### TASK OBJECTIVE
Output every line below exactly.

### DATA FOR REVIEW
Compound; Symmetry; Case; Functional; Remark; Result
Au (gold); -; +2.4% uniaxial strain along [110], other dimensions held; GGA-PBEsol; -; "average DOS within approximately ±0.2 eV of the Fermi level 0.287 states/eV per atom; ⟨vF⟩ 13.33 10⁵ m/s"
Cr; Im-3m; -; OFR2; -; "average DOS within approximately ±0.2 eV of the Fermi level 0.653 states/eV per atom; ⟨vF⟩ 5.452 10⁵ m/s"
In2La4O; #139; -; mBEEF; -; average DOS within approximately ±0.2 eV of the Fermi level 0.599 states/eV per atom
NiTiSi3; #65; -; HSE; -; average DOS within approximately ±0.2 eV of the Fermi level 0.195 states/eV per atom
MgY2Ag; P4/mmm; -; AM05; -; "average DOS within approximately ±0.2 eV of the Fermi level 1.115 states/eV per atom; ⟨vF⟩ 2.384 10⁵ m/s"
LiAg9; #47; on the lattice of Ag9Cu; HSE; doubtful: the k-mesh, or the interpolation on it, may be too coarse; average DOS within approximately ±0.2 eV of the Fermi level 0.229 states/eV per atom
RhCu5; P2/m; -; GGA-PBEsol; -; "average DOS within approximately ±0.2 eV of the Fermi level 0.593 states/eV per atom; G_VRH 63.84 GPa; E_VRH 171.9 GPa; maximum local spin moment 0.080 μB; νH 0.346; polycrystalline longitudinal elastic wave velocity vl 5.241 km s⁻¹"
CuPd6Fe; #123; -; LDA; -; "average DOS within approximately ±0.2 eV of the Fermi level 1.012 states/eV per atom; near-EF spin polarization -19.27 %; G_VRH 75.05 GPa; E_VRH 202.1 GPa; C11 280.9 GPa; C12 186.5 GPa"
AgFr2Cl6; #225; at 3 GPa; HSE; -; average DOS within approximately ±0.2 eV of the Fermi level 0.305 states/eV per atom
Ba6MgPbO2; Fm-3m; +2% biaxial strain in the (001) plane, other dimensions held; AM05; -; average DOS within approximately ±0.2 eV of the Fermi level 0.989 states/eV per atom
V4WC5; #156; -; r²SCAN; -; average DOS within approximately ±0.2 eV of the Fermi level 0.560 states/eV per atom
Zr2Ti2C3; C2/m; +3% shear strain between [001] and [010]; GGA-PBEsol; -; "average DOS within approximately ±0.2 eV of the Fermi level 0.433 states/eV per atom; E_strain 5.597 meV atom⁻¹; shear stress 4.560 GPa"
Ni3VTi2; #166; +2% uniaxial strain along [1-100]; LDA; -; average DOS within approximately ±0.2 eV of the Fermi level 1.399 states/eV per atom
IrRuMo4WTa; #25; -; GGA-PBEsol; -; average DOS within approximately ±0.2 eV of the Fermi level 1.089 states/eV per atom
Ca2RuIrO6; C2/m; -; vdW-DF-cx; -; "average DOS within approximately ±0.2 eV of the Fermi level 0.675 states/eV per atom; near-EF spin polarization -1.52 %; maximum local spin moment 0.184 μB"
Fe8V; #139; -; r²SCAN; doubtful; "average DOS within approximately ±0.2 eV of the Fermi level 0.474 states/eV per atom; near-EF spin polarization -24.88 %; maximum local spin moment 2.479 μB"
Pd3CuSr2P4; #115; +3% biaxial strain in the (001) plane; vdW-DF-C09; doubtful; average DOS within approximately ±0.2 eV of the Fermi level 0.414 states/eV per atom
Zn5Ag; #65; -2.25% uniaxial strain along [010]; GGA-PBEsol; -; "average DOS within approximately ±0.2 eV of the Fermi level 0.305 states/eV per atom; E_strain 1.981 meV atom⁻¹; σ_uniaxial (tensile > 0) -1.415 GPa"
Cu2Ni3Sn2; C2/m; at 9 GPa; GGA-PBEsol; -; average DOS within approximately ±0.2 eV of the Fermi level 0.576 states/eV per atom
Ti4PbZnN2; #187; +1.6% biaxial strain in the (0001) plane; r²SCAN+SOC; -; "average DOS within approximately ±0.2 eV of the Fermi level 0.574 states/eV per atom; E_strain 5.433 meV atom⁻¹; average in-plane stress (tensile positive) 4.060 GPa"
L12 titanium trialuminide; #221; -3% uniaxial strain along [110]; revTPSS; -; "average DOS within approximately ±0.2 eV of the Fermi level 0.574 states/eV per atom; ⟨vF⟩ 5.142 10⁵ m/s; E_strain 10.39 meV atom⁻¹; σ_uniaxial (tensile > 0) -7.057 GPa"
Cu3Co2Zr3; #189; -2.25% uniaxial strain along [0001]; LDA; -; average DOS within approximately ±0.2 eV of the Fermi level 0.850 states/eV per atom
Nb3Sb2; #166; -; r²SCAN; -; average DOS within approximately ±0.2 eV of the Fermi level 0.645 states/eV per atom
GaAu6Pd; #139; -; vdW-DF-C09; -; average DOS within approximately ±0.2 eV of the Fermi level 0.311 states/eV per atom
Zr4C3P; #166; -; r²SCAN+SOC; -; average DOS within approximately ±0.2 eV of the Fermi level 0.151 states/eV per atom
Ir8Zr; #139; -; LDA; -; average DOS within approximately ±0.2 eV of the Fermi level 1.119 states/eV per atom
BaTiSe3; P63/mmc; -; rMS-RPBEl; doubtful; average DOS within approximately ±0.2 eV of the Fermi level 0.288 states/eV per atom
Mo (molybdenum); -; -1.5% biaxial strain in the (111) plane; r²SCAN-L; -; "average DOS within approximately ±0.2 eV of the Fermi level 0.614 states/eV per atom; ⟨vF⟩ 7.936 10⁵ m/s; E_strain 9.920 meV atom⁻¹; average in-plane stress (tensile positive) -6.334 GPa"
Cu3Li; #221; -; r²SCAN+SOC; doubtful: the k-mesh, or the interpolation on it, may be too coarse; "average DOS within approximately ±0.2 eV of the Fermi level 0.331 states/eV per atom; ⟨vF⟩ 7.747 10⁵ m/s"
tetragonal dimolybdenum boride; -; +1% uniaxial strain along [001], other dimensions held; GGA-PBEsol; -; "average DOS within approximately ±0.2 eV of the Fermi level 0.689 states/eV per atom; E_strain 1.769 meV atom⁻¹; σ_uniaxial (tensile > 0) 4.774 GPa"
InAg7; #47; -; LAK; -; average DOS within approximately ±0.2 eV of the Fermi level 0.258 states/eV per atom
Al2CdB6; #191; -; HSE; -; average DOS within approximately ±0.2 eV of the Fermi level 0.080 states/eV per atom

### OUTPUT OF THE TASK
Compound; Symmetry; Case; Functional; Remark; Result
Au (gold); -; +2.4% uniaxial strain along [110], other dimensions held; GGA-PBEsol; -; "average DOS within approximately ±0.2 eV of the Fermi level 0.287 states/eV per atom; ⟨vF⟩ 13.33 10⁵ m/s"
Cr; Im-3m; -; OFR2; -; "average DOS within approximately ±0.2 eV of the Fermi level 0.653 states/eV per atom; ⟨vF⟩ 5.452 10⁵ m/s"
In2La4O; #139; -; mBEEF; -; average DOS within approximately ±0.2 eV of the Fermi level 0.599 states/eV per atom
NiTiSi3; #65; -; HSE; -; average DOS within approximately ±0.2 eV of the Fermi level 0.195 states/eV per atom
MgY2Ag; P4/mmm; -; AM05; -; "average DOS within approximately ±0.2 eV of the Fermi level 1.115 states/eV per atom; ⟨vF⟩ 2.384 10⁵ m/s"
LiAg9; #47; on the lattice of Ag9Cu; HSE; doubtful: the k-mesh, or the interpolation on it, may be too coarse; average DOS within approximately ±0.2 eV of the Fermi level 0.229 states/eV per atom
RhCu5; P2/m; -; GGA-PBEsol; -; "average DOS within approximately ±0.2 eV of the Fermi level 0.593 states/eV per atom; G_VRH 63.84 GPa; E_VRH 171.9 GPa; maximum local spin moment 0.080 μB; νH 0.346; polycrystalline longitudinal elastic wave velocity vl 5.241 km s⁻¹"
CuPd6Fe; #123; -; LDA; -; "average DOS within approximately ±0.2 eV of the Fermi level 1.012 states/eV per atom; near-EF spin polarization -19.27 %; G_VRH 75.05 GPa; E_VRH 202.1 GPa; C11 280.9 GPa; C12 186.5 GPa"
AgFr2Cl6; #225; at 3 GPa; HSE; -; average DOS within approximately ±0.2 eV of the Fermi level 0.305 states/eV per atom
Ba6MgPbO2; Fm-3m; +2% biaxial strain in the (001) plane, other dimensions held; AM05; -; average DOS within approximately ±0.2 eV of the Fermi level 0.989 states/eV per atom
V4WC5; #156; -; r²SCAN; -; average DOS within approximately ±0.2 eV of the Fermi level 0.560 states/eV per atom
Zr2Ti2C3; C2/m; +3% shear strain between [001] and [010]; GGA-PBEsol; -; "average DOS within approximately ±0.2 eV of the Fermi level 0.433 states/eV per atom; E_strain 5.597 meV atom⁻¹; shear stress 4.560 GPa"
Ni3VTi2; #166; +2% uniaxial strain along [1-100]; LDA; -; average DOS within approximately ±0.2 eV of the Fermi level 1.399 states/eV per atom
IrRuMo4WTa; #25; -; GGA-PBEsol; -; average DOS within approximately ±0.2 eV of the Fermi level 1.089 states/eV per atom
Ca2RuIrO6; C2/m; -; vdW-DF-cx; -; "average DOS within approximately ±0.2 eV of the Fermi level 0.675 states/eV per atom; near-EF spin polarization -1.52 %; maximum local spin moment 0.184 μB"
Fe8V; #139; -; r²SCAN; doubtful; "average DOS within approximately ±0.2 eV of the Fermi level 0.474 states/eV per atom; near-EF spin polarization -24.88 %; maximum local spin moment 2.479 μB"
Pd3CuSr2P4; #115; +3% biaxial strain in the (001) plane; vdW-DF-C09; doubtful; average DOS within approximately ±0.2 eV of the Fermi level 0.414 states/eV per atom
Zn5Ag; #65; -2.25% uniaxial strain along [010]; GGA-PBEsol; -; "average DOS within approximately ±0.2 eV of the Fermi level 0.305 states/eV per atom; E_strain 1.981 meV atom⁻¹; σ_uniaxial (tensile > 0) -1.415 GPa"
Cu2Ni3Sn2; C2/m; at 9 GPa; GGA-PBEsol; -; average DOS within approximately ±0.2 eV of the Fermi level 0.576 states/eV per atom
Ti4PbZnN2; #187; +1.6% biaxial strain in the (0001) plane; r²SCAN+SOC; -; "average DOS within approximately ±0.2 eV of the Fermi level 0.574 states/eV per atom; E_strain 5.433 meV atom⁻¹; average in-plane stress (tensile positive) 4.060 GPa"
L12 titanium trialuminide; #221; -3% uniaxial strain along [110]; revTPSS; -; "average DOS within approximately ±0.2 eV of the Fermi level 0.574 states/eV per atom; ⟨vF⟩ 5.142 10⁵ m/s; E_strain 10.39 meV atom⁻¹; σ_uniaxial (tensile > 0) -7.057 GPa"
Cu3Co2Zr3; #189; -2.25% uniaxial strain along [0001]; LDA; -; average DOS within approximately ±0.2 eV of the Fermi level 0.850 states/eV per atom
Nb3Sb2; #166; -; r²SCAN; -; average DOS within approximately ±0.2 eV of the Fermi level 0.645 states/eV per atom
GaAu6Pd; #139; -; vdW-DF-C09; -; average DOS within approximately ±0.2 eV of the Fermi level 0.311 states/eV per atom
Zr4C3P; #166; -; r²SCAN+SOC; -; average DOS within approximately ±0.2 eV of the Fermi level 0.151 states/eV per atom
Ir8Zr; #139; -; LDA; -; average DOS within approximately ±0.2 eV of the Fermi level 1.119 states/eV per atom
BaTiSe3; P63/mmc; -; rMS-RPBEl; doubtful; average DOS within approximately ±0.2 eV of the Fermi level 0.288 states/eV per atom
Mo (molybdenum); -; -1.5% biaxial strain in the (111) plane; r²SCAN-L; -; "average DOS within approximately ±0.2 eV of the Fermi level 0.614 states/eV per atom; ⟨vF⟩ 7.936 10⁵ m/s; E_strain 9.920 meV atom⁻¹; average in-plane stress (tensile positive) -6.334 GPa"
Cu3Li; #221; -; r²SCAN+SOC; doubtful: the k-mesh, or the interpolation on it, may be too coarse; "average DOS within approximately ±0.2 eV of the Fermi level 0.331 states/eV per atom; ⟨vF⟩ 7.747 10⁵ m/s"
tetragonal dimolybdenum boride; -; +1% uniaxial strain along [001], other dimensions held; GGA-PBEsol; -; "average DOS within approximately ±0.2 eV of the Fermi level 0.689 states/eV per atom; E_strain 1.769 meV atom⁻¹; σ_uniaxial (tensile > 0) 4.774 GPa"
InAg7; #47; -; LAK; -; average DOS within approximately ±0.2 eV of the Fermi level 0.258 states/eV per atom
Al2CdB6; #191; -; HSE; -; average DOS within approximately ±0.2 eV of the Fermi level 0.080 states/eV per atom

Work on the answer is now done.